→ Directions for this task: Collect every line in the records below that contains the word "scattering".

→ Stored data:
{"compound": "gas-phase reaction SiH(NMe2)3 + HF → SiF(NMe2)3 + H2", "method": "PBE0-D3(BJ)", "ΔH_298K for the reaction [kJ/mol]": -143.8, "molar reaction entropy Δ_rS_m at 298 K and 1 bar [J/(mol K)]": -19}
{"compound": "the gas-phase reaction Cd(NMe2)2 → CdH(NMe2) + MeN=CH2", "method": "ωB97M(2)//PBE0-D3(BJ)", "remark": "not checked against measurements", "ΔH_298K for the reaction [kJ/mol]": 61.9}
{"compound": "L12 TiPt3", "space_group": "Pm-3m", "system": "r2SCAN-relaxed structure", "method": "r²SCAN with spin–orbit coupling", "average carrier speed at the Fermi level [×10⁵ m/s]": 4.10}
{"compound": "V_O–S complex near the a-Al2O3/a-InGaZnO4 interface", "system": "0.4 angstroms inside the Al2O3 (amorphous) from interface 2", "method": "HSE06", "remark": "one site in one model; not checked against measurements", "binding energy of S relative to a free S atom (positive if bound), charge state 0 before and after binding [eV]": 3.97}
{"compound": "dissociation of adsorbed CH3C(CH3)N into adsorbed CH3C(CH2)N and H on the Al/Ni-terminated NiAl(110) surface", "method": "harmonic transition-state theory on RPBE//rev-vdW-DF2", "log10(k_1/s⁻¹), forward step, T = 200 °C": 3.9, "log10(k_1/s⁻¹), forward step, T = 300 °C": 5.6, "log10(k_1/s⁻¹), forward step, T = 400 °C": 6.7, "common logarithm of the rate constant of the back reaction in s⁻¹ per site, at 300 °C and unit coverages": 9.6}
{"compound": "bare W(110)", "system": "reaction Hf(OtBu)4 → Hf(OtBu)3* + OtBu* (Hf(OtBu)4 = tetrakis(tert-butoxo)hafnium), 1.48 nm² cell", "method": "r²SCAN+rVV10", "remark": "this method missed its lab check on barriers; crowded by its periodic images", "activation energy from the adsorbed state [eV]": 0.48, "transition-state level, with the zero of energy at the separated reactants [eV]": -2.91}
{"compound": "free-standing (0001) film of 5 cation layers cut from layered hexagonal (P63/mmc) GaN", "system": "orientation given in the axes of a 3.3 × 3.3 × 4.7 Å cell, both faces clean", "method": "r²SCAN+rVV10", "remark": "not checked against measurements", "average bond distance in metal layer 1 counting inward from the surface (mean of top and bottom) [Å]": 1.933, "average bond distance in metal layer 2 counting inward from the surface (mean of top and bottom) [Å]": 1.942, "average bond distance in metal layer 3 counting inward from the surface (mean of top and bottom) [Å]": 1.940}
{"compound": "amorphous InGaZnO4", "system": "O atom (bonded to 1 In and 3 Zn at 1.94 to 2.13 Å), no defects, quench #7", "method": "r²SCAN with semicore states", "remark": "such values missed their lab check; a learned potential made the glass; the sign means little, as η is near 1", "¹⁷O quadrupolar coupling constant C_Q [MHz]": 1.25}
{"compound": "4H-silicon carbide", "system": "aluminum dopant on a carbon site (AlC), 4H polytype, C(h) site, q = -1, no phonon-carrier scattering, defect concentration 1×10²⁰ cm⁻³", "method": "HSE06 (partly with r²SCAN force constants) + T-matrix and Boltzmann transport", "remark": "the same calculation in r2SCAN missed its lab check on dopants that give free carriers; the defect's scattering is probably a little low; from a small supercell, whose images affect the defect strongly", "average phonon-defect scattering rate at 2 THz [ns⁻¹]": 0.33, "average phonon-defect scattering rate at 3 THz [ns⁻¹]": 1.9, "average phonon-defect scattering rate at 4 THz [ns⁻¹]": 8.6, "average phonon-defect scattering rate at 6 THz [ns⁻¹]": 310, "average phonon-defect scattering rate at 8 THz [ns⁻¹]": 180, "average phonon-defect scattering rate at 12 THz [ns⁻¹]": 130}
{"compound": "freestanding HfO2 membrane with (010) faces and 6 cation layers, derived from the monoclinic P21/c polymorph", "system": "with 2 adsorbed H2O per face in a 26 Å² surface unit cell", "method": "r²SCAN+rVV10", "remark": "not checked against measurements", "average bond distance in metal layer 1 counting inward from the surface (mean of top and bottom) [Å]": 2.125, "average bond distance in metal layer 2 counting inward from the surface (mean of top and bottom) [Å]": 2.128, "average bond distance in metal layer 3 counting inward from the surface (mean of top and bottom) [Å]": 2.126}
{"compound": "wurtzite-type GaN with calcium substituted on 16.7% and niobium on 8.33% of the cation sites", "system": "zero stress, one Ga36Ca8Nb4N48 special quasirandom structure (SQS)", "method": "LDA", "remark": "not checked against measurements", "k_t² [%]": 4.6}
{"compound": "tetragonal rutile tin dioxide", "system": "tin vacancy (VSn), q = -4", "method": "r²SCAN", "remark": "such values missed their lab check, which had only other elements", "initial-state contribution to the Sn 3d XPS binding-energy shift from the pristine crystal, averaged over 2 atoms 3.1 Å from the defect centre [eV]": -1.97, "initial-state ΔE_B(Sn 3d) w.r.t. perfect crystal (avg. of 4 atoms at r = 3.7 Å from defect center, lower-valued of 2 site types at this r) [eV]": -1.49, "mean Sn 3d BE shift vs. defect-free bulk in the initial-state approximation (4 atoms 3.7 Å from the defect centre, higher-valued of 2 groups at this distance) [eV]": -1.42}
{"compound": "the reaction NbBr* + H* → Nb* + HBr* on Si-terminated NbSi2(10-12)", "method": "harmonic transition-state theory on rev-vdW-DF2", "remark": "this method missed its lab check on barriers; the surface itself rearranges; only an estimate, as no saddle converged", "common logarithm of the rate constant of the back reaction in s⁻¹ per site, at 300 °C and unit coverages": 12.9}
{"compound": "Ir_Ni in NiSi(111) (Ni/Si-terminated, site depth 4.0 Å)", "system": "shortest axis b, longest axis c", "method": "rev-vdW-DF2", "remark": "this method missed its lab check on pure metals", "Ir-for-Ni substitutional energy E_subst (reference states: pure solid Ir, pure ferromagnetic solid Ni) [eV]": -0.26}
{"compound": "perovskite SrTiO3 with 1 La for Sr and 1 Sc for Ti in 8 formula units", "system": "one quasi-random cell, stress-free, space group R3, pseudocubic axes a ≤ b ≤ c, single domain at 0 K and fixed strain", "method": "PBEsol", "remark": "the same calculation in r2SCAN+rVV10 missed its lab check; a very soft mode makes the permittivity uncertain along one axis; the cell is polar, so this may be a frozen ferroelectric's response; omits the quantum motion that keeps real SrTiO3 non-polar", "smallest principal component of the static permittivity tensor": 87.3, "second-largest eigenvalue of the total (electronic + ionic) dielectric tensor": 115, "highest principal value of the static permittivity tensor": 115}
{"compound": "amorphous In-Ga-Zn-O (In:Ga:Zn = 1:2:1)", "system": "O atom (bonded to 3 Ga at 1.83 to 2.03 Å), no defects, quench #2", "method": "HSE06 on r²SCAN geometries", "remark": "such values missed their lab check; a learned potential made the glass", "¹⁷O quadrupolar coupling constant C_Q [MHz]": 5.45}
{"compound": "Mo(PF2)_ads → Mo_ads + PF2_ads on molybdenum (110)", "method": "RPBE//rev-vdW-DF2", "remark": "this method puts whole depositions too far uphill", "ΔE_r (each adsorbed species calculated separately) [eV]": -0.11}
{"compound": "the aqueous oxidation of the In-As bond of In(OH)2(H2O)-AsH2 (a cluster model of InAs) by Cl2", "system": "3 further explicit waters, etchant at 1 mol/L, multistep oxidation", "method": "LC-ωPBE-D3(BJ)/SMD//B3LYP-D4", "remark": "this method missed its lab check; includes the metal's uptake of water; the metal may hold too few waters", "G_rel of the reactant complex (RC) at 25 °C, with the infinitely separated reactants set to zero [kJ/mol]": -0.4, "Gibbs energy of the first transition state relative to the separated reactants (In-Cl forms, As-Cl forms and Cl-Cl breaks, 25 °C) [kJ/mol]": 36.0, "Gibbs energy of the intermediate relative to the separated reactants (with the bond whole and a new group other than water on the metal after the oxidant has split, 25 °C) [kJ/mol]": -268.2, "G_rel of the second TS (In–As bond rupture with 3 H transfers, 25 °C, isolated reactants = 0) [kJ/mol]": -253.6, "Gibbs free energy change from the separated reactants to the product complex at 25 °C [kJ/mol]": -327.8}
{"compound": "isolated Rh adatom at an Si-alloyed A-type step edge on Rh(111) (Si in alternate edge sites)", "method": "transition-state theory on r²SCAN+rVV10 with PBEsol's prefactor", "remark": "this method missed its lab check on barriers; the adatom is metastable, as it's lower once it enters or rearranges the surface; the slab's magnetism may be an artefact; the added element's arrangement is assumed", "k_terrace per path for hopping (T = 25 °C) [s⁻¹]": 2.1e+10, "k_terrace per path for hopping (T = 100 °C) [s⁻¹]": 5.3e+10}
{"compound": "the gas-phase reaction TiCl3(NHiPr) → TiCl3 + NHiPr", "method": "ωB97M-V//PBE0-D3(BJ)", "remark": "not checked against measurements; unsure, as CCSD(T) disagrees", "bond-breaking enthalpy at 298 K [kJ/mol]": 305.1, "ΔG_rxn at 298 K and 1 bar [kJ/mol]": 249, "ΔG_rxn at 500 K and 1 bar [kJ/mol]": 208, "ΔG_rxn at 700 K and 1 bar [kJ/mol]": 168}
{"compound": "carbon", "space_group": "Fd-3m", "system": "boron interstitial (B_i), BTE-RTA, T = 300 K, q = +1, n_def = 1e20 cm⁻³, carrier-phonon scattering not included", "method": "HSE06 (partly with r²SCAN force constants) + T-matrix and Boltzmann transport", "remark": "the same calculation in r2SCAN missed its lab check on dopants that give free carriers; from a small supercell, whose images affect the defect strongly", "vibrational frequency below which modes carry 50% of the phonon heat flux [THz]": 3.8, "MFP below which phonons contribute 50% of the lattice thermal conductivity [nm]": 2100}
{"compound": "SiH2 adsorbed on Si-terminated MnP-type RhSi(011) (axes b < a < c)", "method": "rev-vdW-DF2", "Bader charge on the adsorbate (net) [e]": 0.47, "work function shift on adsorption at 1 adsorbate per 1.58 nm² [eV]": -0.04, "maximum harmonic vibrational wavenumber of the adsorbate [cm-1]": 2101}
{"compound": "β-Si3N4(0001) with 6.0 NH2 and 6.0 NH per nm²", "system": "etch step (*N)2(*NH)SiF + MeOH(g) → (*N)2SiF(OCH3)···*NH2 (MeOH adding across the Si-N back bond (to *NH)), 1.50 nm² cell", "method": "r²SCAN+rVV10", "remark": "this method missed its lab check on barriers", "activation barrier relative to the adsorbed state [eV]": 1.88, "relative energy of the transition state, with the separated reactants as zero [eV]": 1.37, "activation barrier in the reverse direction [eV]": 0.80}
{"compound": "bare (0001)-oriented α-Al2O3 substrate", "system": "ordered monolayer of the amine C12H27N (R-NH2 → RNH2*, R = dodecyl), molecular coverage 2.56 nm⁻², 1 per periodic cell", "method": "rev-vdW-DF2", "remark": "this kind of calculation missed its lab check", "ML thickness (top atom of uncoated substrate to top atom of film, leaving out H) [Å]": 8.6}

→ Exercise result:
{"compound": "4H-silicon carbide", "system": "aluminum dopant on a carbon site (AlC), 4H polytype, C(h) site, q = -1, no phonon-carrier scattering, defect concentration 1×10²⁰ cm⁻³", "method": "HSE06 (partly with r²SCAN force constants) + T-matrix and Boltzmann transport", "remark": "the same calculation in r2SCAN missed its lab check on dopants that give free carriers; the defect's scattering is probably a little low; from a small supercell, whose images affect the defect strongly", "average phonon-defect scattering rate at 2 THz [ns⁻¹]": 0.33, "average phonon-defect scattering rate at 3 THz [ns⁻¹]": 1.9, "average phonon-defect scattering rate at 4 THz [ns⁻¹]": 8.6, "average phonon-defect scattering rate at 6 THz [ns⁻¹]": 310, "average phonon-defect scattering rate at 8 THz [ns⁻¹]": 180, "average phonon-defect scattering rate at 12 THz [ns⁻¹]": 130}
{"compound": "carbon", "space_group": "Fd-3m", "system": "boron interstitial (B_i), BTE-RTA, T = 300 K, q = +1, n_def = 1e20 cm⁻³, carrier-phonon scattering not included", "method": "HSE06 (partly with r²SCAN force constants) + T-matrix and Boltzmann transport", "remark": "the same calculation in r2SCAN missed its lab check on dopants that give free carriers; from a small supercell, whose images affect the defect strongly", "vibrational frequency below which modes carry 50% of the phonon heat flux [THz]": 3.8, "MFP below which phonons contribute 50% of the lattice thermal conductivity [nm]": 2100}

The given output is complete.